■ **Work required**:
Nothing in the records may be left out or altered; reproduce them all exactly.
Start of Source data
Machine-learning estimates for real and hypothetical materials.

Ti2LaB2 (P4/mbm) | ML-DFT (r2SCAN) | mean sound speed 4.21 km/s
SrPdY (Pnma) | ML-DFT (r2SCAN) | mean sound speed 1.83 km/s
Sr3Zn5 (P4/mmm) | ML-DFT (r2SCAN) | mean sound speed 2.06 km/s
BaRa8Zr2SeO16 (Pnma) | ML-DFT (r2SCAN) | mean sound speed 2.50 km/s
Sr4LaSe5 (I4) | ML-DFT (r2SCAN) | mean sound speed 2.79 km/s
Y2TaSn2 (P4/mbm) | ML-DFT (r2SCAN) | mean sound speed 2.93 km/s
Pd2VF6 (P21/c) | ML-r²SCAN+U | mean sound speed 1.94 km/s
Ru5Nb2Pd6 (R-3m) | ML-DFT (r2SCAN) | mean sound speed 3.30 km/s
Cu2Pd7 (P-31m) | ML-DFT (r2SCAN) | mean sound speed 2.51 km/s
Nb2VFe12Co3 (F-43m) | ML-DFT (r2SCAN) | mean sound speed 3.72 km/s
Sc8Ag2Zn (C2/m) | ML-DFT (r2SCAN) | mean sound speed 3.08 km/s
Sc5Sb4Te (Immm) | ML-r²SCAN+rVV10 | mean sound speed 3.11 km/s
ZrHfSb2 (Amm2) | ML-DFT (r2SCAN) | mean sound speed 2.81 km/s
Ni6CuAl5 (I422) | ML-DFT (r2SCAN) | mean sound speed 3.69 km/s
IrTl2 (I4/mcm) | ML-DFT (r2SCAN) | mean sound speed 1.47 km/s
Bi2Cu2O2TeSe (P4mm) | ML-DFT (r2SCAN) | mean sound speed 2.09 km/s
Task: estimate the ML-DFT (r2SCAN) result for Ni₃IrNb₄ [#123].
Answer: phonon-limited resistivity at 300 K 23 μΩ cm

Task: estimate the ML-DFT (r2SCAN) result for Sr₈N₇ [#225].
Answer: phonon-limited resistivity at 300 K 166 μΩ cm

Task: estimate the ML-DFT (PBEsol) result for YAg₂Pd₂Au₂ [#173].
Answer: phonon-limited resistivity at 300 K 10 μΩ cm

Task: estimate the ML-DFT (r2SCAN) result for Ca₆Ge₅N₂ [#59].
Answer: phonon-limited resistivity at 300 K 59 μΩ cm

Task: estimate the ML-DFT (r2SCAN) result for Zr₂PaSi₂ [#129].
Answer: phonon-limited resistivity at 300 K 57 μΩ cm

Q: What does ML-DFT (r2SCAN) give for Fe₅Te₈ [#12]?
A: The phonon-limited resistivity at 300 K is 129 μΩ cm.

Q: What does ML-DFT (PBEsol) give for Ru₂MnSi [#225]?
A: The phonon-limited resistivity at 300 K is 38 μΩ cm.

Task: estimate the ML-DFT (r2SCAN) result for Y₂S₂Al [#71].
Answer: phonon-limited resistivity at 300 K 33 μΩ cm

Task: estimate the ML-DFT (r2SCAN) result for Y₂AuGa₃ [#69].
Answer: phonon-limited resistivity at 300 K 38 μΩ cm

Task: estimate the ML-PBEsol + SOC result for Cr2Ir3C [P63mc].
Answer: phonon-limited resistivity at 300 K 34 μΩ cm

Q: What does ML-DFT (r2SCAN) give for V3Rh3Pd2 [Immm]?
A: The phonon-limited resistivity at 300 K is 39 μΩ cm.

Q: What does ML-DFT (r2SCAN) give for Ti₃Mn₂Nb₄VN₁₁ [#8]?
A: The phonon-limited resistivity at 300 K is 95 μΩ cm.

Q: What does ML-DFT (r2SCAN) give for Y₄Sb₃Se [#1]?
A: The phonon-limited resistivity at 300 K is 26 μΩ cm.

Task: estimate the ML-DFT (r2SCAN) result for Al₃GaFe₄Ag₂Pt₆ [#115].
Answer: phonon-limited resistivity at 300 K 17 μΩ cm

Task: estimate the ML-DFT (r2SCAN) result for Y₁₃C₆₇ [#1].
Answer: phonon-limited resistivity at 300 K 31 μΩ cm

Task: estimate the ML-DFT (PBEsol) result for LaMn₂Ge₂ [#139].
Answer: phonon-limited resistivity at 300 K 127 μΩ cm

ML-r2SCAN+U+rVV10 gives CoBr<sub>2</sub> (cobalt bromide) (space group Ibam, orthorhombic) (remark: without LO-TO splitting) a top optical phonon of 248 cm⁻¹.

Learned estimates of DFT results for known or invented materials

Task: estimate the ML-r²SCAN result for Sr5Ni2In (I4/mcm).
Answer: intraband plasma frequency 1.93 eV

Q: What does ML-r2SCAN+rVV10 give for Zn4SeS3 (Cmmm) (at 300 K)?
A: The lattice thermal conductivity without isotope scattering is 3.8 W m-1 K-1.

Task: estimate the ML-r²SCAN result for a v_Ge^{0} center in FeAlGe (P4/nmm) (germanium chemical potential at its upper limit).
Answer: E_f 1.59 eV

Q: What does ML-r²SCAN give for the (102) surface of LiZnCuCd (I-42m)?
A: The E_vac − EF is 3.72 eV.

Q: What does ML-r2SCAN with HSE06 band edges give for a FePt/InP(110) Schottky junction (remark: this method failed a lab check)?
A: The n-type Schottky barrier height is 0.35 eV.

Task: estimate the ML-r²SCAN result for the (151) surface of LaAu4Bi2 (Cmmm).
Answer: surface energy per unit area 0.53 J/m2

Task: estimate the ML-HSE06+SOC result for the InAs1−xSbx (x = 0.125)–GaAs1−xSbx (x = 0.9375) heterointerface on a (001) GaSb substrate (remark: this method failed a lab check).
Answer: valence band discontinuity ΔEv (positive if higher in the first layer) -0.41 eV

Task: estimate the ML-r²SCAN result for a v_La^{0} center in LaRu2Si2 (I4/mmm) (lanthanum chemical potential at its upper limit).
Answer: E_f 5.04 eV

Q: What does an ML model of a learned potential give for amorphous Si68La32 oxide?
A: The dens. is 3.63 g cm⁻³.

Task: estimate the ML-r2SCAN with HSE06 band edges result for a N_O center in BaGeTeO6 (P-6c2) (at the allowed chemical potentials that minimize its formation energy) (remark: further charges may be stable).
Answer: formation energy (EF = Eg/2) 4.22 eV

Task: estimate the ML-r²SCAN result for AlZn3Ga4 (Cm).
Answer: intrinsic resistivity at 300 K 11.3 μΩ-cm

Q: What does ML-r²SCAN give for Ca2Sc2O5 (C2/m)?
A: The static εr is 15.1.

Task: estimate the ML-r²SCAN result for SrCu7Au5 (P4/mmm).
Answer: intraband plasma frequency 5.43 eV

Q: What does ML-r2SCAN+rVV10 give for amorphous B0.76Nb0.15Te0.09O1.695 (remark: a learned potential made the glass)?
A: The dens. is 2.87 g cm⁻³.

Q: What does ML-r2SCAN+rVV10 give for Os(0001) on TiO2(101) (rutile structure) (remark: this method failed a lab check)?
A: The W_sep is 1.67 J/m2.

Q: What does ML-r²SCAN give for a v_Rh^{0} center in TiRhP (P-62m) (rhodium chemical potential at its upper limit)?
A: The E_f is 1.64 eV.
End of Source data
■ **Solution for this exercise**:
Machine-learning estimates for real and hypothetical materials.

Ti2LaB2 (P4/mbm) | ML-DFT (r2SCAN) | mean sound speed 4.21 km/s
SrPdY (Pnma) | ML-DFT (r2SCAN) | mean sound speed 1.83 km/s
Sr3Zn5 (P4/mmm) | ML-DFT (r2SCAN) | mean sound speed 2.06 km/s
BaRa8Zr2SeO16 (Pnma) | ML-DFT (r2SCAN) | mean sound speed 2.50 km/s
Sr4LaSe5 (I4) | ML-DFT (r2SCAN) | mean sound speed 2.79 km/s
Y2TaSn2 (P4/mbm) | ML-DFT (r2SCAN) | mean sound speed 2.93 km/s
Pd2VF6 (P21/c) | ML-r²SCAN+U | mean sound speed 1.94 km/s
Ru5Nb2Pd6 (R-3m) | ML-DFT (r2SCAN) | mean sound speed 3.30 km/s
Cu2Pd7 (P-31m) | ML-DFT (r2SCAN) | mean sound speed 2.51 km/s
Nb2VFe12Co3 (F-43m) | ML-DFT (r2SCAN) | mean sound speed 3.72 km/s
Sc8Ag2Zn (C2/m) | ML-DFT (r2SCAN) | mean sound speed 3.08 km/s
Sc5Sb4Te (Immm) | ML-r²SCAN+rVV10 | mean sound speed 3.11 km/s
ZrHfSb2 (Amm2) | ML-DFT (r2SCAN) | mean sound speed 2.81 km/s
Ni6CuAl5 (I422) | ML-DFT (r2SCAN) | mean sound speed 3.69 km/s
IrTl2 (I4/mcm) | ML-DFT (r2SCAN) | mean sound speed 1.47 km/s
Bi2Cu2O2TeSe (P4mm) | ML-DFT (r2SCAN) | mean sound speed 2.09 km/s
Task: estimate the ML-DFT (r2SCAN) result for Ni₃IrNb₄ [#123].
Answer: phonon-limited resistivity at 300 K 23 μΩ cm

Task: estimate the ML-DFT (r2SCAN) result for Sr₈N₇ [#225].
Answer: phonon-limited resistivity at 300 K 166 μΩ cm

Task: estimate the ML-DFT (PBEsol) result for YAg₂Pd₂Au₂ [#173].
Answer: phonon-limited resistivity at 300 K 10 μΩ cm

Task: estimate the ML-DFT (r2SCAN) result for Ca₆Ge₅N₂ [#59].
Answer: phonon-limited resistivity at 300 K 59 μΩ cm

Task: estimate the ML-DFT (r2SCAN) result for Zr₂PaSi₂ [#129].
Answer: phonon-limited resistivity at 300 K 57 μΩ cm

Q: What does ML-DFT (r2SCAN) give for Fe₅Te₈ [#12]?
A: The phonon-limited resistivity at 300 K is 129 μΩ cm.

Q: What does ML-DFT (PBEsol) give for Ru₂MnSi [#225]?
A: The phonon-limited resistivity at 300 K is 38 μΩ cm.

Task: estimate the ML-DFT (r2SCAN) result for Y₂S₂Al [#71].
Answer: phonon-limited resistivity at 300 K 33 μΩ cm

Task: estimate the ML-DFT (r2SCAN) result for Y₂AuGa₃ [#69].
Answer: phonon-limited resistivity at 300 K 38 μΩ cm

Task: estimate the ML-PBEsol + SOC result for Cr2Ir3C [P63mc].
Answer: phonon-limited resistivity at 300 K 34 μΩ cm

Q: What does ML-DFT (r2SCAN) give for V3Rh3Pd2 [Immm]?
A: The phonon-limited resistivity at 300 K is 39 μΩ cm.

Q: What does ML-DFT (r2SCAN) give for Ti₃Mn₂Nb₄VN₁₁ [#8]?
A: The phonon-limited resistivity at 300 K is 95 μΩ cm.

Q: What does ML-DFT (r2SCAN) give for Y₄Sb₃Se [#1]?
A: The phonon-limited resistivity at 300 K is 26 μΩ cm.

Task: estimate the ML-DFT (r2SCAN) result for Al₃GaFe₄Ag₂Pt₆ [#115].
Answer: phonon-limited resistivity at 300 K 17 μΩ cm

Task: estimate the ML-DFT (r2SCAN) result for Y₁₃C₆₇ [#1].
Answer: phonon-limited resistivity at 300 K 31 μΩ cm

Task: estimate the ML-DFT (PBEsol) result for LaMn₂Ge₂ [#139].
Answer: phonon-limited resistivity at 300 K 127 μΩ cm

ML-r2SCAN+U+rVV10 gives CoBr<sub>2</sub> (cobalt bromide) (space group Ibam, orthorhombic) (remark: without LO-TO splitting) a top optical phonon of 248 cm⁻¹.

Learned estimates of DFT results for known or invented materials

Task: estimate the ML-r²SCAN result for Sr5Ni2In (I4/mcm).
Answer: intraband plasma frequency 1.93 eV

Q: What does ML-r2SCAN+rVV10 give for Zn4SeS3 (Cmmm) (at 300 K)?
A: The lattice thermal conductivity without isotope scattering is 3.8 W m-1 K-1.

Task: estimate the ML-r²SCAN result for a v_Ge^{0} center in FeAlGe (P4/nmm) (germanium chemical potential at its upper limit).
Answer: E_f 1.59 eV

Q: What does ML-r²SCAN give for the (102) surface of LiZnCuCd (I-42m)?
A: The E_vac − EF is 3.72 eV.

Q: What does ML-r2SCAN with HSE06 band edges give for a FePt/InP(110) Schottky junction (remark: this method failed a lab check)?
A: The n-type Schottky barrier height is 0.35 eV.

Task: estimate the ML-r²SCAN result for the (151) surface of LaAu4Bi2 (Cmmm).
Answer: surface energy per unit area 0.53 J/m2

Task: estimate the ML-HSE06+SOC result for the InAs1−xSbx (x = 0.125)–GaAs1−xSbx (x = 0.9375) heterointerface on a (001) GaSb substrate (remark: this method failed a lab check).
Answer: valence band discontinuity ΔEv (positive if higher in the first layer) -0.41 eV

Task: estimate the ML-r²SCAN result for a v_La^{0} center in LaRu2Si2 (I4/mmm) (lanthanum chemical potential at its upper limit).
Answer: E_f 5.04 eV

Q: What does an ML model of a learned potential give for amorphous Si68La32 oxide?
A: The dens. is 3.63 g cm⁻³.

Task: estimate the ML-r2SCAN with HSE06 band edges result for a N_O center in BaGeTeO6 (P-6c2) (at the allowed chemical potentials that minimize its formation energy) (remark: further charges may be stable).
Answer: formation energy (EF = Eg/2) 4.22 eV

Task: estimate the ML-r²SCAN result for AlZn3Ga4 (Cm).
Answer: intrinsic resistivity at 300 K 11.3 μΩ-cm

Q: What does ML-r²SCAN give for Ca2Sc2O5 (C2/m)?
A: The static εr is 15.1.

Task: estimate the ML-r²SCAN result for SrCu7Au5 (P4/mmm).
Answer: intraband plasma frequency 5.43 eV

Q: What does ML-r2SCAN+rVV10 give for amorphous B0.76Nb0.15Te0.09O1.695 (remark: a learned potential made the glass)?
A: The dens. is 2.87 g cm⁻³.

Q: What does ML-r2SCAN+rVV10 give for Os(0001) on TiO2(101) (rutile structure) (remark: this method failed a lab check)?
A: The W_sep is 1.67 J/m2.

Q: What does ML-r²SCAN give for a v_Rh^{0} center in TiRhP (P-62m) (rhodium chemical potential at its upper limit)?
A: The E_f is 1.64 eV.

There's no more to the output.